PROBLEM TO WORK ON
In the listing below, find each line with the string "Task" and report it.

EXERCISE MATERIALS
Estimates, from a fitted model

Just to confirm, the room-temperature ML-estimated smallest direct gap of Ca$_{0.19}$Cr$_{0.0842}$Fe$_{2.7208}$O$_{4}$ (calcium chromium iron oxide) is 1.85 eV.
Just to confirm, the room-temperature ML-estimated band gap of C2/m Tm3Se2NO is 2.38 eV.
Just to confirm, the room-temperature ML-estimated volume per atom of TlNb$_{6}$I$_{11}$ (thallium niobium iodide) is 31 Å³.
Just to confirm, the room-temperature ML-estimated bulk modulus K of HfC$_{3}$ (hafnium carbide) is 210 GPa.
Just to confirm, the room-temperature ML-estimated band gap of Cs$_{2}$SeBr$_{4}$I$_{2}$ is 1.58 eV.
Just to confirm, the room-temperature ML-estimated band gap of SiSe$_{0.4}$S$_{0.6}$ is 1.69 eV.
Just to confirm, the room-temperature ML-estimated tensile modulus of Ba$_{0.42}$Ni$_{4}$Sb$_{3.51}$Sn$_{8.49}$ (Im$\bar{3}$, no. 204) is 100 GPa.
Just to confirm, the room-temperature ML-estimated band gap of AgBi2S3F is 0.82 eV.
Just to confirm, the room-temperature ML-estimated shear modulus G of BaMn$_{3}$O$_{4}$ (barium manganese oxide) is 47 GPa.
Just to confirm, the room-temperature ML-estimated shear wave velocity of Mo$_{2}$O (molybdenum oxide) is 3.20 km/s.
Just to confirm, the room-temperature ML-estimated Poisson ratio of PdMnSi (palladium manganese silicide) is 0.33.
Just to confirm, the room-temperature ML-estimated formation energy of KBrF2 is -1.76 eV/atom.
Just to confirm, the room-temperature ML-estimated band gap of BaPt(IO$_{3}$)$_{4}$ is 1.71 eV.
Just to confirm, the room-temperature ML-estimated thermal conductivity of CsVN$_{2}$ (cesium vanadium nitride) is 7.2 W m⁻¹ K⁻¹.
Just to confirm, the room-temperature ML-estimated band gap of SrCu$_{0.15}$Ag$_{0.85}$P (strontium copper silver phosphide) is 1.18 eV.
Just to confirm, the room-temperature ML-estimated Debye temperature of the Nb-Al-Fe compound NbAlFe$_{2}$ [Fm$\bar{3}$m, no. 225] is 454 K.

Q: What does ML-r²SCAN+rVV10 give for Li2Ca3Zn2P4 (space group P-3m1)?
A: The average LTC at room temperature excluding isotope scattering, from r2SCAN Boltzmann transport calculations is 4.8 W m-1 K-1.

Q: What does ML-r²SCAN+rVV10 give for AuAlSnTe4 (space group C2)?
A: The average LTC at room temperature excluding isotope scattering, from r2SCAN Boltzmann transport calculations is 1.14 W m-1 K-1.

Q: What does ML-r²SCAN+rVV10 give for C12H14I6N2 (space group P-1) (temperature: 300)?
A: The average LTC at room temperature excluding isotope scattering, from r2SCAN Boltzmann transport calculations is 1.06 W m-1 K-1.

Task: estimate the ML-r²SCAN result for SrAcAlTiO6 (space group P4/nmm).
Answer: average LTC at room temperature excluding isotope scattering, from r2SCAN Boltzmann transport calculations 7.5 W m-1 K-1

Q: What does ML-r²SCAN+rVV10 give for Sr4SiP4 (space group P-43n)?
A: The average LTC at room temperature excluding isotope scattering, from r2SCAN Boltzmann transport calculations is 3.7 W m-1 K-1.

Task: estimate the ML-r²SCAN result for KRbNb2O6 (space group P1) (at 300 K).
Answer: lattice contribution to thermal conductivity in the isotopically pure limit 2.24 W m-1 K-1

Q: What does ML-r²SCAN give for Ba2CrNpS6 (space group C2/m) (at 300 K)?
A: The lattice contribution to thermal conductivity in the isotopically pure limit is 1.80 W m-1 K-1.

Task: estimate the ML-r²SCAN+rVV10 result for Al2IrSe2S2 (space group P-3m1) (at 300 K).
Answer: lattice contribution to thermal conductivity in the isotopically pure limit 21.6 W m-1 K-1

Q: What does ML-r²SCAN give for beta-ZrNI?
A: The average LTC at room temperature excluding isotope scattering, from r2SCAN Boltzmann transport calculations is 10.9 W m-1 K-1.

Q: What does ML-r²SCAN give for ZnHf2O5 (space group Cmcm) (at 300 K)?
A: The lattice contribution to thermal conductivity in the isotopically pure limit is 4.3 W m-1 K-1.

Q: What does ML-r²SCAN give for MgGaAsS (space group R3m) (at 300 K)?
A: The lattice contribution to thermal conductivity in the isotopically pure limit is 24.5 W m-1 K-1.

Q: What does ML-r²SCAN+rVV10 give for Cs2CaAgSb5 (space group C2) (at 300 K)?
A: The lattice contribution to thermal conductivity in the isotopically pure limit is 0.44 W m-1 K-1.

EXERCISE RESULT
Task: estimate the ML-r²SCAN result for SrAcAlTiO6 (space group P4/nmm).
Task: estimate the ML-r²SCAN result for KRbNb2O6 (space group P1) (at 300 K).
Task: estimate the ML-r²SCAN+rVV10 result for Al2IrSe2S2 (space group P-3m1) (at 300 K).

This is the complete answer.